_Exercise directions_
Pull every line that includes the word "relative" out of the data below and copy it.

--- Provided data Enclosed Below ---

Computed values

According to LDA, La2PtSe (space group R-3m, no. 166) (remark: doubtful) has an average Fermi velocity of 2.929 10⁵ m/s.

According to PBEsol, L12 Pt3Ag (space group Pm-3m, no. 221) ([001] axis strained uniaxially by +0.8%) has an average Fermi velocity of 4.311 10⁵ m/s, an energy difference ΔE with respect to the unstrained lattice of 0.363 meV atom⁻¹ and a σ_uniaxial (tensile > 0) of 0.977 GPa.

According to HSE12s+SOC, ZrZnPb2 (space group P4/mmm) (at 1.5 GPa) (remark: doubtful) has an average Fermi velocity of 6.153 10⁵ m/s.

According to HSE06, indium (space group Cmcm, no. 63) (remark: doubtful) has an average Fermi velocity of 15.00 10⁵ m/s.

According to PBEsol, Zr2TiAu (space group P4/mmm) (+1.6% biaxial strain in the (100) plane) (remark: doubtful) has an average Fermi velocity of 2.515 10⁵ m/s.

According to PBEsol, CaAg2In (space group P4/mmm, no. 123) (remark: doubtful) has an average Fermi velocity of 7.495 10⁵ m/s.

According to HSE06, Si2Al (space group P4/mmm) (on the lattice of Ga2Al) (remark: doubtful) has an average Fermi velocity of 12.01 10⁵ m/s.

According to r2SCAN+SOC, Sc2RuPd (space group P4/mmm, no. 123) (using the Sc2RuNi cell parameters) (remark: doubtful) has an average Fermi velocity of 5.287 10⁵ m/s.

At the PBEsol level, Y2InP (space group R-3m, no. 166) shows an average Fermi velocity of 4.625 10⁵ m/s, a VRH shear modulus G of 31.62 GPa, a VRH Young's modulus of 81.55 GPa, an elastic modulus C11 of 116.9 GPa, an elastic modulus C12 of 34.15 GPa and an elastic modulus C13 of 45.67 GPa.

At the HISS level, Pd2InAl (space group P4/mmm) (remark: doubtful) shows an average Fermi velocity of 10.41 10⁵ m/s.

According to HSE06, AgAl (space group I41/amd, no. 141) (using the AgIn cell parameters) (remark: doubtful) has an average Fermi velocity of 9.972 10⁵ m/s.

According to rSCAN, ordered Ta0.5Nb0.5Mo (space group Fm-3m, no. 225) has an average Fermi velocity of 7.598 10⁵ m/s and a relative energy vs. the P4/mmm polymorph of 2.67 meV atom⁻¹.

At the PBEsol level, Sr2Sc (space group I4/mmm, no. 139) shows an average Fermi velocity of 1.325 10⁵ m/s, a VRH shear modulus G of 10.68 GPa, a VRH Young's modulus of 26.90 GPa, an elastic modulus C11 of 32.81 GPa, an elastic modulus C12 of 11.16 GPa and an elastic modulus C13 of 15.91 GPa.

According to LDA, CdSbP (space group P3m1, no. 156) (remark: doubtful) has an average Fermi velocity of 7.395 10⁵ m/s.

According to PBEsol, LaYNiCu (space group Amm2, no. 38) (remark: doubtful) has an average Fermi velocity of 2.998 10⁵ m/s.

At the LDA level, BaSrCuZn (space group R3m, no. 160) (using the BaSrPtZn cell parameters) (remark: doubtful) shows an average Fermi velocity of 4.373 10⁵ m/s.

According to TM, MoGe (space group Pm-3m) (on the lattice of MoSi) (remark: doubtful) has an average Fermi velocity of 4.302 10⁵ m/s.

According to rev-vdW-DF2, Sc2AgGa (space group P4/mmm, no. 123) (remark: doubtful) has an average Fermi velocity of 2.693 10⁵ m/s.

According to OFR2, L12 TiPd3 (space group Pm-3m) has an average Fermi velocity of 2.235 10⁵ m/s.

According to HSE06, CaZnLaAg (space group P4mm, no. 99) (remark: doubtful) has an average Fermi velocity of 4.036 10⁵ m/s.

According to HISS, Ba3La (space group P-6m2) (on the lattice of Ba3Sr) (remark: doubtful) has an average Fermi velocity of 1.340 10⁵ m/s.

According to HSE03, Sn2CuIn (space group P4/mmm, no. 123) (using the Ag2CuIn cell parameters) (remark: doubtful) has an average Fermi velocity of 10.72 10⁵ m/s.

At the r2SCAN level, MgScPdSn (space group F-43m) (remark: doubtful) shows an average Fermi velocity of 6.203 10⁵ m/s.

According to LDA (VWN), Y2PdAg (space group P4/mmm, no. 123) has an average Fermi velocity of 5.495 10⁵ m/s.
Computed values

Calculations on molybdenum ditelluride (MoTe2) in P-6m2, no. 187 with HISS yield a me* of 0.50 m_e.
With HLE17, we obtain for SrCaAg2O4 in P-1 a me* of 0.47 m_e.
With HISS, we obtain for Sr2RaS3 in P-3m1, no. 164 a me* of 0.43 m_e.
With rev-vdW-DF2, we obtain for Ca4N2BrI in R-3m, no. 166 (remark: doubtful) a me* of 0.67 m_e.
With HSE06 hybrid DFT, we obtain for Ba8As4SeS in F-43m, no. 216 a me* of 0.40 m_e.
Calculations on Cd3SnSe4 in I-42m with DFT (PBEsol) yield a me* of 0.30 m_e.
With HSE06 hybrid DFT, we obtain for Rb2PdH4 in P42/mnm a me* of 0.93 m_e.
With r2SCAN meta-GGA, we obtain for GaAlBaB2O7 in R3, no. 146 a me* of 0.56 m_e.
With DFT (PBEsol), we obtain for strontium metasilicate (SrSiO3) in R-3m, no. 166 a me* of 0.44 m_e.
With PBEsol+D3(BJ), we obtain for Sn3S4Se2 in C2/m, no. 12 (remark: doubtful) a me* of 0.36 m_e.
Calculations on CdCs2GeS4 in I-4, no. 82 with DFT (PBEsol) yield a me* of 0.41 m_e.
With HSE06 hybrid DFT, we obtain for Al2SiO5 in Cmcm, no. 63 a me* of 0.40 m_e.
Calculations on a 2D form of phosphonium bromide (PH4Br) in P4/nmm, no. 129 (3-layer slab) with PBEsol+D3(BJ) (remark: doubtful) yield a me* of 0.55 m_e.
Calculations on Cu2YLaS2Te2 in Pc, no. 7 with r²SCAN+SOC yield a me* of 0.40 m_e.
With PBEsol+D3(BJ), we obtain for MgKRbH4 in I4mm, no. 107 a me* of 0.45 m_e.
Calculations on ZrSnO3 in R-3, no. 148 with HSE06 hybrid DFT (remark: doubtful) yield a me* of 0.89 m_e.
wurtzite SiC, +2.25% shear strain between [0001] and [11-20]
functional: PBE
electron effective mass: 0.36 m_e
lab value: unstrained SiC (phase not stated): electron mass = 0.6 m_e (mean value)

NaCl-type HfC
functional: r2SCAN
volume: 12.6 Å³/atom

In$_2$Al$_2$P$_3$As (P3m1, #156)
functional: PBEsol
lattice constant a: 4.039 Å
lattice constant c: 13.29 Å
density: 3.992 g/cm³
mean distance to the nearest neighbour: 2.450 Å

B3 BeS
functional: GW (G0W0@PBE)
calculated band gap: 4.31 eV
lab value: band gap = 5.5 eV

TaTiC (P3m1)
functional: TPSS
density of states within about 0.2 eV of the Fermi level: 0.963 states/eV per atom
mean Fermi velocity: 2.711 10⁵ m/s

Ag (Im$\bar{3}$m, #229)
functional: r2SCAN
density of states within about 0.2 eV of the Fermi level: 0.270 states/eV per atom
mean Fermi velocity: 14.48 10⁵ m/s
Drude plasma energy (mean over directions): 9.405 eV
resistivity times mean free path, ρλ (mean over directions): 8.315 10⁻¹⁶ Ω m²
energy relative to the fcc structure: 31.02 meV/atom
lab value: Ag (Fm-3m): plasma energy = 9.2 eV (Drude fit with constant interband permittivity)

NbMo2 (I4/mmm)
functional: PET-MAD-S 1.6 (machine-learned potential)
shear modulus (Hill average): 77.82 GPa
Young's modulus (Hill average): 202.1 GPa
elastic constant C11: 304.5 GPa
elastic constant C12: 98.97 GPa
elastic constant C13: 100.7 GPa
elastic constant C33: 293.4 GPa

ZnO (F$\bar{4}$3m, #216), +2.25% biaxial strain in the (001) plane, other dimensions held
functional: optB88-vdW
energy relative to the unstrained cell: 9.559 meV/atom
mean in-plane stress, positive in tension: 5.374 GPa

DFT results

[MACE-MPA-0 (machine-learned potential)] KMgH9C2O10 in P-1, neutral lithium interstitial (Li_{i}), 46-atom supercell, elemental reference states: defect formation energy = -1.26 eV
[DFT (LDA)] LaNi6Cu6 in C2/m, neutral Cu vacancy (site 3 of 3), 26-atom cell, from the pure elements (remark: doubtful: it includes the strain energy of another functional's geometry): defect formation energy = 1.37 eV
[DFT-PBEsol] BaSr5Mg4 in P4/mmm, neutral strontium vacancy (VSr) (site 1 of 3), 40-atom supercell, elemental reference states (remark: doubtful): defect formation energy = 1.43 eV
[rVV10] TiSn3S5Se3 in P1, neutral Sn vacancy (site 1 of 3), 24-atom cell, from the pure elements: defect formation energy = 2.53 eV
[SevenNet-l3i5 (machine-learned potential)] SnGe2C in P-6m2, neutral tin vacancy (VSn), 32-atom supercell, elemental reference states: defect formation energy = 3.29 eV
[DFT (r2SCAN)] SnZrCl6 in R-3, neutral Zr vacancy, 32-atom cell, from the pure elements (remark: doubtful: it includes the strain energy of another functional's geometry): defect formation energy = 8.93 eV
[hybrid DFT (HSE06)] CdZn2Te3 in C2221, neutral Cd-on-Zn antisite (site 1 of 2), 24-atom cell, from the pure elements (remark: doubtful: it includes the strain energy of another functional's geometry): defect formation energy = 0.16 eV
[hybrid DFT (HSE06)] Ti2SiMoC4 in P3m1, neutral molybdenum vacancy (VMo) (site 1 of 2), 48-atom supercell, elemental reference states (remark: doubtful: it includes the strain energy of another functional's geometry): defect formation energy = 2.21 eV
[MS0] TaW4Ir5 in P4/mmm, neutral tungsten vacancy (VW) (site 2 of 2), 40-atom supercell, elemental reference states (remark: doubtful: it includes the strain energy of another functional's geometry): defect formation energy = 3.60 eV
[DFT (r2SCAN)] MnIr8 in I4/mmm, neutral nitrogen interstitial (N_{i}), supercell size: 27 atoms, chemical potential limit: Mn-rich (remark: doubtful: it includes the strain energy of another functional's geometry): defect formation energy = 3.05 eV
[DFT (r2SCAN)] AgCd2GaS2Se2 in Pm, neutral S vacancy (next to 2 Cd and 2 Ga), 32-atom cell, from the pure elements: defect formation energy = 3.37 eV
[rev-vdW-DF2] PdCu4 in C2/m, neutral boron interstitial (B_{i}), supercell size: 30 atoms, chemical potential limit: Pd-rich (remark: doubtful: it includes the strain energy of another functional's geometry): defect formation energy = 1.73 eV
[hybrid DFT (HSE06)] Hf2VPd9 in P4/mmm, neutral palladium on the hafnium site (Pd_{Hf}), 24-atom supercell, elemental reference states (remark: doubtful: it includes the strain energy of another functional's geometry): defect formation energy = 4.21 eV
[DFT (r2SCAN)] La9In3O2 in P-3m1, neutral oxygen vacancy (VO), 28-atom supercell, elemental reference states: defect formation energy = 6.47 eV
[r2SCAN+D3(BJ)+SOC] Zr2PtGa2 in P4/mbm, neutral platinum vacancy (VPt), 30-atom supercell, elemental reference states: defect formation energy = 4.21 eV
[DFT (r2SCAN)] MgCoZn12 in C2/m, neutral cobalt on the zinc site (CoZn) (site 2 of 4), 28-atom supercell, elemental reference states: defect formation energy = 0.03 eV
[r2SCAN+SOC] Ga3AlN2P2 in P1, neutral aluminum vacancy (VAl) (4-fold site), 32-atom supercell, elemental reference states: defect formation energy = 2.69 eV
[hybrid DFT (HSE06)] MgZrAu6 in C2/m, neutral gold vacancy (VAu) (next to 8 Au, 2 Mg and 2 Zr), 32-atom supercell, elemental reference states (remark: doubtful: it includes the strain energy of another functional's geometry): defect formation energy = 1.27 eV
[DFT-PBEsol] Ta2MoAlN2 in P4/nmm, neutral tantalum vacancy (VTa) (site 2 of 2), 48-atom supercell, elemental reference states (remark: doubtful): defect formation energy = 0.02 eV
[SG4] Zr6TiC7 in R-3m, neutral N interstitial, 42-atom cell, from the pure elements (remark: doubtful: it includes the strain energy of another functional's geometry): defect formation energy = 1.50 eV
[r2SCAN+rVV10] W3MoS7Se in Pm, neutral selenium interstitial (Se_{i}), 24-atom supercell, elemental reference states (remark: doubtful: the cells may differ in a second way, such as a distortion that only some of them made, so their differences needn't come from the stated change): defect formation energy = 2.87 eV
[hybrid DFT (HSE06)] Pt5Cu7 in C2/m, neutral platinum vacancy (VPt) (site 2 of 3), supercell size: 36 atoms, chemical potential limit: Pt-rich (remark: doubtful: it includes the strain energy of another functional's geometry): defect formation energy = 1.50 eV
[DFT-PBEsol] Mn6ZnGeN2 in P4/mmm, neutral nitrogen on the zinc site (NZn), 40-atom supercell, elemental reference states: defect formation energy = 2.09 eV
[PET-OMAD-S (machine-learned potential)] Ca2Rh4AlSi3 in P-4m2, neutral Si vacancy (5-fold site), 40-atom cell, from the pure elements: defect formation energy = 3.41 eV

--- End of Enclosed Provided data ---

_Result of this exercise_
According to rSCAN, ordered Ta0.5Nb0.5Mo (space group Fm-3m, no. 225) has an average Fermi velocity of 7.598 10⁵ m/s and a relative energy vs. the P4/mmm polymorph of 2.67 meV atom⁻¹.
energy relative to the fcc structure: 31.02 meV/atom
energy relative to the unstrained cell: 9.559 meV/atom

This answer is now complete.